What is expected — Which lines of the records below contain the word "hybrid"? Show each one.

+-------+

Computed values

1. Si3CSn2 (I-4m2): GGA-PBEsol D_calc 4.600 g/cm³, nearest-neighbor distance averaged over all atoms 2.287 Å, cell length a 3.756 Å, c-axis length 17.08 Å, mean separation ⟨d⟩ between carbon and its 4 closest neighbors 2.063 Å
2. BiPd4As2PBr4 (P1), 1 + 1 superlattice: GGA-PBE D_calc 6.526 g/cm³, nearest-neighbor distance averaged over all atoms 2.446 Å, cell length a 6.015 Å, unit-cell parameter b 6.778 Å, c-axis length 7.088 Å, mean separation ⟨d⟩ between phosphorus and its 4 closest neighbors 2.344 Å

C2 Cs1 O2 [C2/m], uniaxial strain ε = -2.4% along [010] / DFT (r2SCAN) (remark: without LO-TO splitting) / highest Γ-point phonon frequency: 1791 1/cm
Hf1 N2 Sc1 [R-3m] / hybrid DFT (HSE06) (remark: without LO-TO splitting) / highest Γ-point phonon frequency: 600 1/cm
Co1 Ge2 [Cmce], (100) in-plane biaxial strain of +3% / hybrid DFT (HSE06) (remark: without LO-TO splitting) / highest Γ-point phonon frequency: 283 1/cm
Ba1 Cd2 Mg1 Pd2 [P-3m1], fixed BaMgPd2Zn2 cell / hybrid DFT (HSE06) (remark: without LO-TO splitting) / highest Γ-point phonon frequency: 242 1/cm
of transition state 2 (Si–O bond making accompanied by 2 H transfers) at 25 °C with the separated reactants taken as zero of 37.4 kJ/mol, a ΔG(IM2) relative to isolated reactants (adduct, T = 25 °C) of 4.2 kJ/mol and a G_rel of the 3rd TS (Si–O bond scission with H transfer, T = 25 °C, zero at isolated reactants) of 45.6 kJ/mol. At the LC-ωPBE-D3(BJ)/SMD//B3LYP-D4 level, Ga(OH)2(H2O)–PH2 + H2O (aqueous Ga–P cleavage, GaP cluster model) (+6 explicit H2O, pure H2O, hydrolysis) (remark: this method missed its lab check; includes the metal's uptake of water; the metal may hold too few waters) shows a Gibbs free energy of association of the separated reactants into the reactant complex at 25 °C of -9.9 kJ/mol, a Gibbs energy of the first transition state relative to the separated reactants (2 H transfers, 25 °C) of 41.3 kJ/mol, a G(intermediate) − G(separated reactants) at 25 °C (bond intact, no new metal-bound group other than water) of 8.3 kJ/mol and a Gibbs free energy change from the separated reactants to the product complex at 25 °C of -19.4 kJ/mol. At the PBE0-D3(BJ)/SMD//B3LYP-D4 level, the aqueous cleavage of the Si-H bond of Si(SiH3)3-H (a cluster model of silicon) by two HF (extra explicit H2O: 3, etchant: 1 mol/L, preassociated, pathway: direct, no adduct) (remark: this method missed its lab check) shows a Gibbs free energy of association of the separated reactants into the reactant complex at 25 °C of 33.3 kJ/mol, a G(TS) − ΣG(isolated reactants) at 25 °C for Si–F formation and Si–H scission with transfer of 5 H of 101.0 kJ/mol and a Gibbs free energy change from the separated reactants to the product complex at 25 °C of 1.9 kJ/mol. At the ωB97M-V/SMD//B3LYP-D4 level, the aqueous cleavage of the B-N bond of B(NH2)(OH)-NHB(NH2)2 (a cluster model of boron nitride) by F⁻ (3 further explicit waters, etchant at 1 mol/L, associative path) (remark: this method missed its lab check) shows a Gibbs free energy of association of the separated reactants into the reactant complex at 25 °C of 32.6 kJ/mol, a relative Gibbs energy of TS1 (B-F formation, 25 °C, separated reactants taken as zero) of 79.6 kJ/mol, a free energy of intermediate 1 (adduct) at 25 °C with respect to the separated reactants of 69.4 kJ/mol, a relative free energy of the second transition structure (H transfer) at 25 °C, with the sum of the isolated reactants set to zero of 90.0 kJ/mol, a ΔG(IM2) relative to isolated reactants (adduct, T = 25 °C) of 85.9 kJ/mol and a free energy of the third transition state (B-N bond breaking) with respect to the isolated reactants at 25 °C of 93.7 kJ/mol. At the r²SCAN-D4/SMD//B3LYP-D4 level, aqueous-phase scission of the germanium–oxygen bond in GeH2(SiH3)-OH (a molecular model for SiGe) by the HF2⁻ ion (3 additional explicit water molecules, 1 M etchant, associative mechanism) (remark: this method missed its lab check) shows a Gibbs free energy of association of the separated reactants into the reactant complex at 25 °C of 14.3 kJ/mol, a free energy of intermediate 1 (adduct) at 25 °C with respect to the separated reactants of 35.1 kJ/mol, a G(TS2, 2 H transfers) − G(separated reactants) at 25 °C of 39.2 kJ/mol, a ΔG(IM2) relative to isolated reactants (adduct, T = 25 °C) of 18.9 kJ/mol and a Gibbs free energy change from the separated reactants to the product complex at 25 °C of 6.9 kJ/mol. At the DLPNO-CCSD(T)/CBS//B3LYP-D4 plus ωB97M-V/SMD solvation level, Si-H bond oxidation by ClO⁻ in water (Si cluster model SiH(SiH3)2-H) (stepwise oxidative pathway, 1 M etchant, 3 added explicit waters) (remark: this method missed its lab check) shows a Gibbs free energy of association of the separated reactants into the reactant complex at 25 °C of 43.9 kJ/mol, a relative Gibbs energy of TS1 (Si-O formation, 25 °C, separated reactants taken as zero) of 52.9 kJ/mol, a free energy ΔG of the reaction intermediate referenced to infinitely separated reactants (adduct, 25 °C) of 50.2 kJ/mol, a Gibbs energy of the second transition state relative to the separated reactants (H-O forms, Si-H breaks and O-Cl breaks, 25 °C) of 92.9 kJ/mol and a Gibbs free energy change from the separated reactants to the product complex at 25 °C of -362.2 kJ/mol. At the ωB97M-V/SMD//B3LYP-D4 level, the aqueous cleavage of the Al-O bond of AlF2(H2O)-OAl(OH)2(H2O) (a cluster model of Al2O3) by HCl (3 further explicit waters, etchant at 1 mol/L, its parts already together, a path on which the metal first binds the new group) (remark: this method missed its lab check; includes the metal's uptake of water; the metal may hold too few waters; forms with a further bridge, which can be much lower, were left out) shows a Gibbs free energy of association of the separated reactants into the reactant complex at 25 °C of -41.1 kJ/mol, a relative Gibbs energy of TS1 (Al-Cl formation, 25 °C, separated reactants taken as zero) of -13.0 kJ/mol, a ΔG of the intermediate vs. separated reactants (bond intact, new ligand other than H2O on the metal, 25 °C) of -33.6 kJ/mol, a Gibbs free energy of TS2 (Al–O bond cleavage) relative to the separated reactants at 25 °C of 3.5 kJ/mol and a Gibbs free energy change from the separated reactants to the product complex at 25 °C of -2.8 kJ/mol. According to r²SCAN-D4/SMD//B3LYP-D4, the aqueous cleavage of the Si-C bond of SiF3-CH3 (a cluster model of a low-k organosilicate) by acid hydrolysis with H3O⁺ (2 further explicit waters, etchant at 1 mol/L, associative path) (remark: this method missed its lab check; probably too high, as the hydronium must stay beside the bond) has a Gibbs free energy of association of the separated reactants into the reactant complex at 25 °C of 35.3 kJ/mol, a free energy ΔG of the reaction intermediate referenced to infinitely separated reactants (adduct, 25 °C) of 68.1 kJ/mol, a Gibbs energy of the second transition state relative to the separated reactants (Si-O forms, Si-C breaks and 2 H transfers, 25 °C) of 167.8 kJ/mol and a Gibbs free energy change from the separated reactants to the product complex at 25 °C of -26.2 kJ/mol. According to r²SCAN-D4/SMD//B3LYP-D4, the aqueous cleavage of the In-O bond of In(OH)2(H2O)-OZn(OH)(H2O)2 (a cluster model of an oxide of In, Ga, Zn or Sn, such as IGZO or ITO) by HF (3 further explicit waters, etchant at 1 mol/L, a path on which the metal first binds the new group) (remark: this method missed its lab check; includes the metal's uptake of water; the metal may hold too few waters; forms with a further bridge, which can be much lower, were left out) has a Gibbs free energy of association of the separated reactants into the reactant complex at 25 °C of -48.1 kJ/mol, a relative Gibbs energy of TS1 (In-F formation, 25 °C, separated reactants taken as zero) of -8.8 kJ/mol, a Gibbs free energy of the first intermediate (bond intact, new non-water ligand on the metal) relative to the separated reactants at 25 °C of -54.8 kJ/mol, a G(TS2, 2 H transfers) − G(separated reactants) at 25 °C of -28.7 kJ/mol, a second-intermediate free energy referenced to the free reactants (bond not yet broken, entering group other than water bonded to the metal, 25 °C) of -20.6 kJ/mol and a free energy of the third transition state (In-O bond breaking) with respect to the isolated reactants at 25 °C of -10.1 kJ/mol. At the ωB97M-V/C-PCM//B3LYP-D4 level, the aqueous cleavage of the Ge-H bond of GeH(GeH3)2-H (a cluster model of germanium) by water (no further explicit waters, etchant at 1 mol/L, direct path with no adduct) (remark: this method missed its lab check) shows a Gibbs free energy of association of the separated reactants into the reactant complex at 25 °C of 20.7 kJ/mol, a ΔG‡ vs. separated reactants (Ge–O formation, Ge–H cleavage, H transfer, 25 °C) of 212.8 kJ/mol and a Gibbs free energy change from the separated reactants to the product complex at 25 °C of 21.5 kJ/mol. According to LC-ωPBE-D3(BJ)/SMD//B3LYP-D4, aqueous-phase scission of the indium–nitrogen bond in InCl2(H2O)-NH2 (a molecular model for InN) by the OH⁻ ion (explicit solvation by 3 extra waters, 1 molar etchant, hydrolytic mechanism) (remark: this method missed its lab check; includes the metal's uptake of water; the metal may hold too few waters) has a Gibbs free energy of association of the separated reactants into the reactant complex at 25 °C of -34.9 kJ/mol, an activation free energy ΔG‡ for breaking the In-N bond at 25 °C (referenced to infinitely separated reactants) of 7.4 kJ/mol and a Gibbs free energy change from the separated reactants to the product complex at 25 °C of 1.4 kJ/mol.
According to transition-state theory on ωB97M-V//r2SCAN+rVV10, the reaction O-H* + Ru(chd)(CO)3 → O-Ru(CO)3(chd·H)* (Ru(chd)(CO)3 = tricarbonyl(1,3-cyclohexadiene)ruthenium) on SiOCH model surface of methylated a-SiO₂ (2.8 Si-CH₃/nm², 1.4 OH/nm²) (1.45 nm² supercell, gas pressure 10 Pa) (remark: r2SCAN+rVV10 missed its lab check on sticking probabilities; one patch of a glass that a learned potential made; the slab may have a lower form) has an activation energy for reaction out of the adsorbed state from the Arrhenius equation at 250 °C of 1.21 eV, a log10 of the forward rate constant from the adsorbed state (s⁻¹) at 250 °C of 0.1, a base-10 logarithm of the reverse rate coefficient in s⁻¹ at 250 °C of 3.8 and a log10 of the forward rate per site in s⁻¹ at 250 °C, ignoring the reverse reaction of -8.4.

+-------+

Response area —
Hf1 N2 Sc1 [R-3m] / hybrid DFT (HSE06) (remark: without LO-TO splitting) / highest Γ-point phonon frequency: 600 1/cm
Co1 Ge2 [Cmce], (100) in-plane biaxial strain of +3% / hybrid DFT (HSE06) (remark: without LO-TO splitting) / highest Γ-point phonon frequency: 283 1/cm
Ba1 Cd2 Mg1 Pd2 [P-3m1], fixed BaMgPd2Zn2 cell / hybrid DFT (HSE06) (remark: without LO-TO splitting) / highest Γ-point phonon frequency: 242 1/cm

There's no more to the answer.